▸ **DESCRIPTION OF THE TASK**: Check every line of the entries below for "states", and copy the lines that have it.

▸ **RECORD SET**:

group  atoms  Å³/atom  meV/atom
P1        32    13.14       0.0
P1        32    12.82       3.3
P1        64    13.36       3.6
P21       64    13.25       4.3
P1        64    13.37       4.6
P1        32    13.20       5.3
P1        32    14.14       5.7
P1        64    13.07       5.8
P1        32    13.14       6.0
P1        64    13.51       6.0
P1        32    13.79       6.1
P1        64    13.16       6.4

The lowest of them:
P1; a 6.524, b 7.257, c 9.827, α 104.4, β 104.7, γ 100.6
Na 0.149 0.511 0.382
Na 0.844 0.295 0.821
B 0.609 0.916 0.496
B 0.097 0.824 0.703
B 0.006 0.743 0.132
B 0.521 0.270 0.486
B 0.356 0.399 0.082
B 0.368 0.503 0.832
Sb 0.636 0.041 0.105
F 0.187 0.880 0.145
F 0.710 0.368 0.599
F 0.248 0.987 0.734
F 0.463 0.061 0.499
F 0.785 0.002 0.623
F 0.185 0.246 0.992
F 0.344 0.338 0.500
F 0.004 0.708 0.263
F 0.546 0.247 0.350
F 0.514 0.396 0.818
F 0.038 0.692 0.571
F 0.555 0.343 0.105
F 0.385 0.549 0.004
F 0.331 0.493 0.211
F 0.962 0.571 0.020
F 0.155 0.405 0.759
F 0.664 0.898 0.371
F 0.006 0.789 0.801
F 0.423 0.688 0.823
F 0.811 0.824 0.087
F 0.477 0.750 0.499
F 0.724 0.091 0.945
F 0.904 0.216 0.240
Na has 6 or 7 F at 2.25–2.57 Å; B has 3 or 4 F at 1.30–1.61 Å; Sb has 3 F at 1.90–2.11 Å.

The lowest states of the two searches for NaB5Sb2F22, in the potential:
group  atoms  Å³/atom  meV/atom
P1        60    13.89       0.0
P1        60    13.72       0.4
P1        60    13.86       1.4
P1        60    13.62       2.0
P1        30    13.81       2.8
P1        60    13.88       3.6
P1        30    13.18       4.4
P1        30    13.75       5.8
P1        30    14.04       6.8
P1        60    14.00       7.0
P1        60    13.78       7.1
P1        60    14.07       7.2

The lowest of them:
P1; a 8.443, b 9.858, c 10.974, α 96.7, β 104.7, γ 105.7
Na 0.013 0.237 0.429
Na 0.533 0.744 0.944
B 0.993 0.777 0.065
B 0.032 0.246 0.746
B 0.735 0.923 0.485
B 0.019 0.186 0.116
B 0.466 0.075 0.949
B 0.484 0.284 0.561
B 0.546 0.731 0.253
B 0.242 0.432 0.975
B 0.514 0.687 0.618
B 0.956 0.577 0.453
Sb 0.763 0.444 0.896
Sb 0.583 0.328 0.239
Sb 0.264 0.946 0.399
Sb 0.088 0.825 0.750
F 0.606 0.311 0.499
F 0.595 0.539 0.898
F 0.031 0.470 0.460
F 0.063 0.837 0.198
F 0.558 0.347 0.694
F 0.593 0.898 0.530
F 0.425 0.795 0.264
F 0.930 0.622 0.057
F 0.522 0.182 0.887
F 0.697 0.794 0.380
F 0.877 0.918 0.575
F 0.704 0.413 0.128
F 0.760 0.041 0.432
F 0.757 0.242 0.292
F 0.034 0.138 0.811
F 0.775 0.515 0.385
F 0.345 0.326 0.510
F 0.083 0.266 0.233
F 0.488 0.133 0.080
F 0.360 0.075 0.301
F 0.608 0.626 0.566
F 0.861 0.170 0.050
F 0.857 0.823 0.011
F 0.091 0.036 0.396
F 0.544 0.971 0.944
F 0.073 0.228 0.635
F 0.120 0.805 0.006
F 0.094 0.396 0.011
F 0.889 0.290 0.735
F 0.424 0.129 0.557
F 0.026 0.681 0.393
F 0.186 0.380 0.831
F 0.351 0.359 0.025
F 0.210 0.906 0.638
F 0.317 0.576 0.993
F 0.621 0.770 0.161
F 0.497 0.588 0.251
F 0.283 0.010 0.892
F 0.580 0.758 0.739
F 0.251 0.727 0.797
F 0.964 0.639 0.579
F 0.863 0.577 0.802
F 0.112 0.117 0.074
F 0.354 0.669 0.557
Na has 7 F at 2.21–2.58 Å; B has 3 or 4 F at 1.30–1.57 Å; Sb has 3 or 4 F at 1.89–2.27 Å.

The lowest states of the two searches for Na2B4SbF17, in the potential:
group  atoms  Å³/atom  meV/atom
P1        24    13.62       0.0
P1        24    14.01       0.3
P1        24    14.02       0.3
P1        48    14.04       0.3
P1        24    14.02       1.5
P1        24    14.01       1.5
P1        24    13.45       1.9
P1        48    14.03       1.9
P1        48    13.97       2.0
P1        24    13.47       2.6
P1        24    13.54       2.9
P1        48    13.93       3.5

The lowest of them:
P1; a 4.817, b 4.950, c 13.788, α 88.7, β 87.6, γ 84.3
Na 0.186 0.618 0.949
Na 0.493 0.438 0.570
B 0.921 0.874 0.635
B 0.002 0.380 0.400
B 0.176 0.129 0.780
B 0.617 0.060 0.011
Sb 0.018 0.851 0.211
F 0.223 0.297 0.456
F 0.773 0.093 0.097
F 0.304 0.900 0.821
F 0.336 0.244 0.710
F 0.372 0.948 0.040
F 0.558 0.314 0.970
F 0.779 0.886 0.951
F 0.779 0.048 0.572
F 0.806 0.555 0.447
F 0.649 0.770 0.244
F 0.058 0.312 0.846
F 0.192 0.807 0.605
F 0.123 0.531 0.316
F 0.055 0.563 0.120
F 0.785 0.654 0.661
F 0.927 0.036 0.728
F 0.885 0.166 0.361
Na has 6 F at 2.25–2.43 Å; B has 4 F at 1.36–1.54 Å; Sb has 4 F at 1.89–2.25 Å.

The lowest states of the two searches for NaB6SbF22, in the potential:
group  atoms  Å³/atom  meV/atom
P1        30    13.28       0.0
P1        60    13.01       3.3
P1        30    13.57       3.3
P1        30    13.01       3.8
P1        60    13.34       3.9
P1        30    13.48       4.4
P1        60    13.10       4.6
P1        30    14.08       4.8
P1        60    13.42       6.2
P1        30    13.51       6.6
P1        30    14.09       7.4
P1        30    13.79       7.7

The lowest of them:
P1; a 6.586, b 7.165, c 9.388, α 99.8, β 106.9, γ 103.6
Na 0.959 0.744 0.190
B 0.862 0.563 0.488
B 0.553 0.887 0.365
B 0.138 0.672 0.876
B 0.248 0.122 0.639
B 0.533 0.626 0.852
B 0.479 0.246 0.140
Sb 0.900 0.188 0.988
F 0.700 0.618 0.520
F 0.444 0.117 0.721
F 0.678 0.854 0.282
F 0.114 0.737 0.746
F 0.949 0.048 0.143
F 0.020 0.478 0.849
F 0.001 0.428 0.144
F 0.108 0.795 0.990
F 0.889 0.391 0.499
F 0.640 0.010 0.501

--

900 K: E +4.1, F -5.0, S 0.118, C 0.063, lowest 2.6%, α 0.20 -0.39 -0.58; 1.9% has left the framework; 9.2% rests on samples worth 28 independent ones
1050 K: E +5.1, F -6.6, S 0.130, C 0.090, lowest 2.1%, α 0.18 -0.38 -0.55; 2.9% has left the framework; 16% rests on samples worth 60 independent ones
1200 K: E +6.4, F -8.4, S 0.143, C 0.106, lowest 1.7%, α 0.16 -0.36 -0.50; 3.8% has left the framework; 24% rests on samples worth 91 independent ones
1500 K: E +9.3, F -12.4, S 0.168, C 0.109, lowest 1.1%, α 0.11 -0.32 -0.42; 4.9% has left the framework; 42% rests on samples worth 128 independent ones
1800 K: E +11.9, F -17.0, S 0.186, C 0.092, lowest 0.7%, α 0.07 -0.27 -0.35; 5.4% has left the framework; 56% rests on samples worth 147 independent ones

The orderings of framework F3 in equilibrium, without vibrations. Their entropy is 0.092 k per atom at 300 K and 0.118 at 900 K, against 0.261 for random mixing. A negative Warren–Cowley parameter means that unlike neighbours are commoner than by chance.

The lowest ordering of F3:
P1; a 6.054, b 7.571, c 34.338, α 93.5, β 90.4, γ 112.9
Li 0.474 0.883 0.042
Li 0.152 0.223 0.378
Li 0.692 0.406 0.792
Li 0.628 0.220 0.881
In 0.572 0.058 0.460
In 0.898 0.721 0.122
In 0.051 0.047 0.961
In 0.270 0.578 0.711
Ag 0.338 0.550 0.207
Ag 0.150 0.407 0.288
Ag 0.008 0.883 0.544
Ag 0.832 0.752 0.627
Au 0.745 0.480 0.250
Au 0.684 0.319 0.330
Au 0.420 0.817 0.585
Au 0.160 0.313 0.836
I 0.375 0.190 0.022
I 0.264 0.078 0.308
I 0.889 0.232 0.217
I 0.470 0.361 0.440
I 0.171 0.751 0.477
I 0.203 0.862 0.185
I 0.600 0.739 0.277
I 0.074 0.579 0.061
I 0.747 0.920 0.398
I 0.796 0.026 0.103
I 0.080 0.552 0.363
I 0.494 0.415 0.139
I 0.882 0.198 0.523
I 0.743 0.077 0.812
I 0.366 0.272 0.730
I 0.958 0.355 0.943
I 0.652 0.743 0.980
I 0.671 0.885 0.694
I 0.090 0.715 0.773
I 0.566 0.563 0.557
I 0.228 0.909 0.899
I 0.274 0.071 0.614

▸ **EXERCISE ANSWER**:
The lowest states of the two searches for NaB5Sb2F22, in the potential:
The lowest states of the two searches for Na2B4SbF17, in the potential:
The lowest states of the two searches for NaB6SbF22, in the potential:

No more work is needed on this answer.